Going line by line through the listing below, count those with the string "remark" and answer with the number alone.

**Collected material**.
───

PtSn on BeTe(001) / ML-r2SCAN with HSE06 band edges (remark: this method failed a lab check) / Ec − EF at the interface 1.85 eV
RhBi/Ge (100) / ML-r2SCAN with HSE06 band edges (remark: this method failed a lab check) / Ec − EF at the interface 0.65 eV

crystal, symmetry, case, method, lattice thermal conductivity along the c axis [W m⁻¹ K⁻¹]
magnesium gallium tin phosphide MgGa3SnP5, "C2221, No. 20", T/K = 300, ML-r²SCAN, 29.5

───

**Result below**.
2